■ What the exercise asks ■
Every line holding the string "charge" is to be copied from the entries below.

(Entries taken from a collection)
>>

Relaxed structures from a DFT study of Ni on Mo's site in free-standing monolayer 2H-MoTe2

They can include metastable forms and reference structures, such as a clean host or a free molecule. Learned potentials proposed many of the starting structures, and made any amorphous part.

A slab (Mo35NiTe72, charge +2, net moment 2 μB), relaxed in r2SCAN+rVV10:
108
Lattice="21.2375 0 0 -10.6187 18.3922 0 0 0 20" pbc="T T F"
Te 7.095 2.047 8.213
Te 14.143 2.047 8.213
Te 3.582 2.06 8.169
Te 10.619 2.053 8.192
Te 17.655 2.06 8.17
Te -1.769 5.115 8.154
Te 1.769 5.115 8.154
Te 5.315 5.126 8.209
Te 8.853 5.118 8.203
Te 12.385 5.118 8.203
Te 15.922 5.126 8.209
Te -3.546 8.172 8.205
Te 0 8.153 8.229
Te 3.546 8.172 8.205
Te 7.086 8.18 8.193
Te 10.619 8.183 8.205
Te 14.152 8.18 8.193
Te -5.312 11.236 8.207
Te -1.768 11.234 8.198
Te 1.767 11.234 8.198
Te 5.312 11.236 8.207
Te 8.849 11.247 8.207
Te 12.388 11.247 8.207
Te -7.052 14.297 8.167
Te -3.537 14.304 8.221
Te 0 14.299 8.199
Te 3.536 14.304 8.22
Te 7.051 14.297 8.167
Te 10.618 14.315 8.189
Te -5.263 17.354 8.153
Te -1.758 17.374 8.202
Te 1.758 17.374 8.202
Te 5.263 17.354 8.153
Te -8.816 17.397 8.343
Te 8.815 17.397 8.342
Te 0 1.918 8.431
Mo 10.619 0.019 10
Mo 3.717 0.058 10
Mo 17.521 0.058 10
Mo 5.314 3.076 10
Mo 8.863 3.071 10
Mo 12.375 3.071 10
Mo 15.924 3.076 10
Mo 1.893 3.152 10
Mo 19.345 3.152 10
Mo -3.513 6.12 10
Mo 0 6.057 10
Mo 3.513 6.12 10
Mo 7.085 6.148 10
Mo 10.619 6.14 10
Mo 14.153 6.148 10
Mo -1.784 9.196 10
Mo 1.784 9.196 10
Mo 5.324 9.189 10
Mo 8.843 9.204 10
Mo 12.394 9.204 10
Mo 15.913 9.189 10
Mo -3.537 12.247 10
Mo 3.537 12.247 10
Mo -7.079 12.287 10
Mo 0 12.256 10
Mo 7.079 12.287 10
Mo 10.618 12.279 10
Mo -8.798 15.244 10
Mo 8.798 15.244 10
Mo -5.336 15.35 10
Mo -1.756 15.334 10
Mo 1.756 15.334 10
Mo 5.335 15.349 10
Ni 10.618 18.163 10
Mo -3.543 18.374 10
Mo 3.543 18.374 10
Te 0 1.918 11.569
Te -8.817 17.397 11.656
Te 8.816 17.397 11.657
Te 7.094 2.047 11.788
Te 14.143 2.047 11.788
Te 3.582 2.06 11.83
Te 10.619 2.053 11.808
Te 17.656 2.06 11.83
Te -1.769 5.115 11.847
Te 1.769 5.115 11.846
Te 5.315 5.126 11.791
Te 8.852 5.118 11.798
Te 12.385 5.118 11.798
Te 15.923 5.126 11.791
Te -3.546 8.172 11.796
Te 0 8.153 11.772
Te 3.546 8.172 11.796
Te 7.086 8.18 11.808
Te 10.619 8.183 11.796
Te 14.152 8.18 11.808
Te -5.312 11.236 11.794
Te -1.768 11.234 11.803
Te 1.767 11.234 11.803
Te 5.312 11.236 11.794
Te 8.849 11.247 11.793
Te 12.388 11.247 11.793
Te -7.052 14.297 11.833
Te -3.537 14.304 11.78
Te 0 14.299 11.802
Te 3.536 14.304 11.78
Te 7.051 14.297 11.833
Te 10.619 14.315 11.811
Te -5.264 17.355 11.847
Te -1.758 17.374 11.798
Te 1.758 17.374 11.798
Te 5.263 17.354 11.847

A slab (Mo35NiTe72, charge +2), relaxed in r2SCAN+rVV10:
108
Lattice="21.2375 0 0 -10.6187 18.3922 0 0 0 20" pbc="T T F"
Te -1.768 5.138 8.149
Te 1.763 5.136 8.149
Te -7.053 14.293 8.15
Te 7.082 2.038 8.213
Te 10.617 2.048 8.192
Te 14.151 2.039 8.215
Te 3.553 2.052 8.174
Te 17.676 2.055 8.173
Te 5.306 5.114 8.213
Te 8.847 5.108 8.206
Te 12.386 5.109 8.205
Te 15.928 5.117 8.215
Te -3.546 8.176 8.206
Te -0.002 8.17 8.227
Te 3.544 8.174 8.206
Te 7.082 8.171 8.19
Te 10.617 8.173 8.205
Te 14.153 8.172 8.192
Te -5.311 11.233 8.206
Te -1.768 11.241 8.196
Te 1.766 11.241 8.196
Te 5.31 11.234 8.206
Te 8.841 11.236 8.213
Te 12.395 11.236 8.212
Te -3.544 14.307 8.226
Te -0.001 14.302 8.196
Te 3.543 14.308 8.227
Te 7.053 14.295 8.15
Te 10.617 14.283 8.173
Te -5.29 17.352 8.15
Te -1.768 17.374 8.206
Te 1.765 17.374 8.207
Te 5.287 17.353 8.151
Te -0.006 2.013 8.378
Te -8.878 17.383 8.376
Te 8.882 17.392 8.38
Ni 0.013 0.005 9.998
Mo 3.687 0.038 9.999
Mo 10.617 0.019 10.001
Mo 17.545 0.044 10
Mo 5.3 3.059 10
Mo 8.856 3.059 10.001
Mo 12.376 3.061 10.001
Mo 15.934 3.062 10.001
Mo 1.878 3.177 9.999
Mo 19.349 3.18 10
Mo -3.507 6.124 10.001
Mo -0.002 6.076 10
Mo 3.504 6.119 10
Mo 7.077 6.142 10
Mo 10.617 6.13 10.001
Mo 14.155 6.142 10.001
Mo -1.786 9.207 10.001
Mo 1.783 9.206 10
Mo 5.326 9.185 10
Mo 8.837 9.188 10
Mo 12.396 9.19 10
Mo 15.911 9.186 10.001
Mo -3.539 12.243 10.001
Mo 3.537 12.244 10
Mo -7.07 12.293 10
Mo -0.001 12.262 10.001
Mo 7.069 12.295 9.999
Mo 10.619 12.268 9.999
Mo 8.809 15.175 9.999
Mo 12.428 15.171 9.999
Mo -1.755 15.334 10.001
Mo 1.753 15.334 10.001
Mo -5.356 15.352 10
Mo 5.356 15.354 10
Mo -3.567 18.368 10
Mo 3.563 18.367 10.001
Te -0.005 2.013 11.619
Te -8.878 17.382 11.621
Te 8.882 17.391 11.618
Te 7.081 2.038 11.788
Te 10.616 2.048 11.81
Te 14.151 2.039 11.787
Te 3.552 2.051 11.825
Te 17.677 2.054 11.827
Te 1.763 5.135 11.85
Te 5.305 5.114 11.787
Te 8.847 5.108 11.796
Te 12.386 5.109 11.797
Te 15.928 5.116 11.788
Te -3.546 8.176 11.796
Te -0.001 8.169 11.773
Te 3.544 8.174 11.794
Te 7.081 8.171 11.81
Te 10.617 8.174 11.796
Te 14.153 8.172 11.81
Te -5.312 11.234 11.795
Te -1.768 11.242 11.806
Te 1.767 11.241 11.805
Te 5.31 11.234 11.794
Te 8.842 11.237 11.786
Te 12.394 11.237 11.787
Te -7.054 14.293 11.849
Te -3.545 14.307 11.774
Te -0.001 14.302 11.805
Te 3.544 14.308 11.774
Te 7.054 14.295 11.848
Te 10.617 14.283 11.825
Te -5.29 17.352 11.849
Te -1.768 17.374 11.795
Te 1.765 17.374 11.795
Te 5.288 17.353 11.85
Te -1.767 5.138 11.851

A slab (Mo35NiTe72), relaxed in r2SCAN+rVV10:
108
Lattice="21.2375 0 0 -10.6187 18.3922 0 0 0 20" pbc="T T F"
Te 7.094 2.042 8.222
Te 10.619 2.048 8.202
Te 14.144 2.042 8.222
Te 3.595 2.071 8.16
Te 17.643 2.071 8.16
Te -1.768 5.088 8.179
Te 1.769 5.088 8.179
Te 5.313 5.132 8.217
Te 8.852 5.119 8.203
Te 12.386 5.119 8.204
Te 15.926 5.132 8.217
Te 0.001 8.145 8.231
Te -3.538 8.175 8.201
Te 3.539 8.175 8.201
Te 7.083 8.186 8.2
Te 10.619 8.189 8.21
Te 14.156 8.186 8.2
Te -5.305 11.238 8.209
Te -1.764 11.232 8.199
Te 1.765 11.232 8.2
Te 5.306 11.238 8.209
Te 8.847 11.258 8.21
Te 12.391 11.258 8.21
Te -7.043 14.299 8.163
Te -3.532 14.305 8.221
Te 0.001 14.295 8.201
Te 3.533 14.305 8.222
Te 7.044 14.299 8.164
Te 10.619 14.335 8.215
Te -5.264 17.359 8.167
Te -1.753 17.367 8.197
Te 1.754 17.367 8.198
Te 5.265 17.359 8.167
Te -8.802 17.405 8.342
Te 8.801 17.404 8.341
Te 0 1.831 8.464
Mo 10.619 0.001 10
Mo 3.725 0.1 9.999
Mo 17.513 0.1 10
Mo 1.903 3.093 10.001
Mo 5.312 3.079 10
Mo 8.864 3.077 10
Mo 12.375 3.076 10
Mo 15.927 3.079 10
Mo 19.335 3.093 10.001
Mo -3.512 6.143 10
Mo 0 6.061 10
Mo 3.513 6.143 10
Mo 10.619 6.141 10
Mo 7.092 6.151 10
Mo 14.146 6.152 10
Mo -5.31 9.193 10
Mo -1.781 9.198 10
Mo 1.783 9.198 10
Mo 5.311 9.193 10
Mo 8.843 9.213 10
Mo 12.396 9.213 10
Mo -3.529 12.249 10
Mo 3.53 12.249 10
Mo -7.068 12.29 10
Mo 0 12.254 10
Mo 7.069 12.289 10
Mo 10.619 12.28 10
Mo -8.762 15.262 10
Mo -5.327 15.337 10
Mo -1.751 15.332 10
Mo 1.752 15.333 10
Mo 5.328 15.337 10
Mo 8.763 15.261 10
Ni 10.618 18.047 10.001
Mo -3.52 18.357 10
Mo 3.522 18.357 10
Te 0 1.831 11.539
Te -8.8 17.405 11.658
Te 8.8 17.405 11.66
Te 7.094 2.042 11.778
Te 10.619 2.048 11.798
Te 14.144 2.042 11.778
Te 3.596 2.071 11.84
Te 17.643 2.071 11.84
Te -1.768 5.089 11.822
Te 1.769 5.088 11.822
Te 5.313 5.132 11.783
Te 8.853 5.119 11.796
Te 12.386 5.119 11.796
Te 15.925 5.132 11.783
Te 0.001 8.146 11.769
Te -3.538 8.175 11.799
Te 3.539 8.175 11.799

<<

■ Response box ■
A slab (Mo35NiTe72, charge +2, net moment 2 μB), relaxed in r2SCAN+rVV10:
A slab (Mo35NiTe72, charge +2), relaxed in r2SCAN+rVV10:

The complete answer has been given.